PROMPT »
Print all of the data exactly.

DATA BLOCK »

========================

{"formula": "Zn3As2S6", "sg": "I-43m", "xc": "r²SCAN, static, by perturbation theory", "static powder d_eff [pm/V]": 3.49, "static SHG d_max (parallel polarizations) [pm/V]": 4.77}
{"formula": "Bi1 P1 Se3", "sg": "R3c", "xc": "r²SCAN, static, by perturbation theory", "static powder d_eff [pm/V]": 123.76, "static SHG d_max (parallel polarizations) [pm/V]": 198.34}
{"formula": "B1 Cd1 Li1 S3", "sg": "Cc", "xc": "r²SCAN, static, by perturbation theory", "static powder d_eff [pm/V]": 12.33, "static SHG d_max (parallel polarizations) [pm/V]": 22.71}
{"formula": "I1 Nb1 O2", "sg": "Ama2", "xc": "r²SCAN, static, by perturbation theory", "static powder d_eff [pm/V]": 11.36, "static SHG d_max (parallel polarizations) [pm/V]": 27.07}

========================

SOLUTION »
{"formula": "Zn3As2S6", "sg": "I-43m", "xc": "r²SCAN, static, by perturbation theory", "static powder d_eff [pm/V]": 3.49, "static SHG d_max (parallel polarizations) [pm/V]": 4.77}
{"formula": "Bi1 P1 Se3", "sg": "R3c", "xc": "r²SCAN, static, by perturbation theory", "static powder d_eff [pm/V]": 123.76, "static SHG d_max (parallel polarizations) [pm/V]": 198.34}
{"formula": "B1 Cd1 Li1 S3", "sg": "Cc", "xc": "r²SCAN, static, by perturbation theory", "static powder d_eff [pm/V]": 12.33, "static SHG d_max (parallel polarizations) [pm/V]": 22.71}
{"formula": "I1 Nb1 O2", "sg": "Ama2", "xc": "r²SCAN, static, by perturbation theory", "static powder d_eff [pm/V]": 11.36, "static SHG d_max (parallel polarizations) [pm/V]": 27.07}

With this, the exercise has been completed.